Copy nothing but the lines below running from the line containing "Ge 5.054 1.776 9.199" through the line containing "Zr 1.155 3.299 14.206", both end lines included.

Records excerpted from a collection
______

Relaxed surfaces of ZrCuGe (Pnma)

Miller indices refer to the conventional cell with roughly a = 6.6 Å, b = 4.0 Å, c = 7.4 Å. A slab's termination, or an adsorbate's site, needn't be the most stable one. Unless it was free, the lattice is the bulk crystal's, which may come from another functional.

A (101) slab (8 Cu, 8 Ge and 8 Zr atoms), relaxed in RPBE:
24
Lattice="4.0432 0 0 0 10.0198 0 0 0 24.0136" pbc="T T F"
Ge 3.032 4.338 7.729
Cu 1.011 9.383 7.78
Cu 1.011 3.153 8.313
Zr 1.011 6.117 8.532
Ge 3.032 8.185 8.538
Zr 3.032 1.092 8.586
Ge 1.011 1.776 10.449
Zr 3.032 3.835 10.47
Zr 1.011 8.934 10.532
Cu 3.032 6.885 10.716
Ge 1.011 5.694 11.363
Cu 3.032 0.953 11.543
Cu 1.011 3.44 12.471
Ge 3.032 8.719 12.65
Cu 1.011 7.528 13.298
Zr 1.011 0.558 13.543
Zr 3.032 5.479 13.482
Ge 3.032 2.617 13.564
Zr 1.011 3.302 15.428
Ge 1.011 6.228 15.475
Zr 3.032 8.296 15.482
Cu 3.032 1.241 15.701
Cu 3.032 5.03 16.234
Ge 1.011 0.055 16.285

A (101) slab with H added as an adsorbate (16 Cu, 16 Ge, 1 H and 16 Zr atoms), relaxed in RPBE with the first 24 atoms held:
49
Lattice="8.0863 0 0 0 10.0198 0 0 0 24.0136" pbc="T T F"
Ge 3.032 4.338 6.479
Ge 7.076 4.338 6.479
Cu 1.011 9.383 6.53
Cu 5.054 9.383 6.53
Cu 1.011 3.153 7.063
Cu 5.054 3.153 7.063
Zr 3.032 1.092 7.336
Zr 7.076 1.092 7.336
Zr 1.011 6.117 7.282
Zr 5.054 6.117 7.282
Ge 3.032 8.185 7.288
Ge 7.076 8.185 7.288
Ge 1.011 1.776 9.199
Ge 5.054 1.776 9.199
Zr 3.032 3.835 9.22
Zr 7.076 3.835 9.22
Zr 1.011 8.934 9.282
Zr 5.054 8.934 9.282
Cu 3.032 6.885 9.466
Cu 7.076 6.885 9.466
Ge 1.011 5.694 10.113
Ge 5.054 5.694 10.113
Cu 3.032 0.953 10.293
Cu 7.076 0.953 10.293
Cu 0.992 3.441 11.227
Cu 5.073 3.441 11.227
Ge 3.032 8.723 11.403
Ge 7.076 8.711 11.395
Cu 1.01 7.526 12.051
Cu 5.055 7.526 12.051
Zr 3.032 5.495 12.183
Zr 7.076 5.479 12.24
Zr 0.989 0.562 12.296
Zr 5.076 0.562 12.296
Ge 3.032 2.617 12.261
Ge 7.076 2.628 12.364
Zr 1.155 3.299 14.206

______

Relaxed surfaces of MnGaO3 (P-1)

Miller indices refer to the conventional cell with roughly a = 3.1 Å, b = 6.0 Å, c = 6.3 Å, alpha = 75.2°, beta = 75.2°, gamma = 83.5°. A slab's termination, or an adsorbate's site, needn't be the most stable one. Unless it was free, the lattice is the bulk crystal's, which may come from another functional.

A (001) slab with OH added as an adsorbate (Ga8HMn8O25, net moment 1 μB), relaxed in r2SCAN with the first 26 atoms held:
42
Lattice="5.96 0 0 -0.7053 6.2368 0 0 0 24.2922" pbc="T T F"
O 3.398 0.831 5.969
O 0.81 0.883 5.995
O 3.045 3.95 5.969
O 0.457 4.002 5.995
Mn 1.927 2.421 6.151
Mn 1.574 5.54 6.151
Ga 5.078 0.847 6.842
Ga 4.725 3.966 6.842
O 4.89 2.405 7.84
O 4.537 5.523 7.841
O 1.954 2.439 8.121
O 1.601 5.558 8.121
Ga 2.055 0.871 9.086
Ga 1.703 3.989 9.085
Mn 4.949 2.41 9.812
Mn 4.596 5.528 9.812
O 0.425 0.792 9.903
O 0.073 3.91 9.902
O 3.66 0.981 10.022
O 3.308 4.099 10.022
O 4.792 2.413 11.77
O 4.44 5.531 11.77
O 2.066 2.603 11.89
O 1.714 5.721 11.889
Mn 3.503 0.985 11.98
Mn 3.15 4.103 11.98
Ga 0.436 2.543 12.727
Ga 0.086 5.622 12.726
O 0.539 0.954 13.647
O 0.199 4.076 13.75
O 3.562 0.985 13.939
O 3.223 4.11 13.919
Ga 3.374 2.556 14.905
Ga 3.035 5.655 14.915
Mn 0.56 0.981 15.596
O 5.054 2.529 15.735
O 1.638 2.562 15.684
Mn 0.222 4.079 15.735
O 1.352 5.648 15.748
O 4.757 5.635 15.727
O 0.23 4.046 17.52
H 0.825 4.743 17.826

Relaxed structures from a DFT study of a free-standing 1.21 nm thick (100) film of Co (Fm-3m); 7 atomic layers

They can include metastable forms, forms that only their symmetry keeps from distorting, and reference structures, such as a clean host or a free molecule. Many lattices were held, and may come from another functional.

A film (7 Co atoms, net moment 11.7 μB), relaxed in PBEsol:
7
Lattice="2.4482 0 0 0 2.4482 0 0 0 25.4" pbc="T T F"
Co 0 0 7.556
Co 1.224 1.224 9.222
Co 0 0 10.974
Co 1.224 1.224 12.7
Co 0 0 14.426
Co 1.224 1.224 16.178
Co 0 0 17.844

______

## [Your solution]
Ge 5.054 1.776 9.199
Zr 3.032 3.835 9.22
Zr 7.076 3.835 9.22
Zr 1.011 8.934 9.282
Zr 5.054 8.934 9.282
Cu 3.032 6.885 9.466
Cu 7.076 6.885 9.466
Ge 1.011 5.694 10.113
Ge 5.054 5.694 10.113
Cu 3.032 0.953 10.293
Cu 7.076 0.953 10.293
Cu 0.992 3.441 11.227
Cu 5.073 3.441 11.227
Ge 3.032 8.723 11.403
Ge 7.076 8.711 11.395
Cu 1.01 7.526 12.051
Cu 5.055 7.526 12.051
Zr 3.032 5.495 12.183
Zr 7.076 5.479 12.24
Zr 0.989 0.562 12.296
Zr 5.076 0.562 12.296
Ge 3.032 2.617 12.261
Ge 7.076 2.628 12.364
Zr 1.155 3.299 14.206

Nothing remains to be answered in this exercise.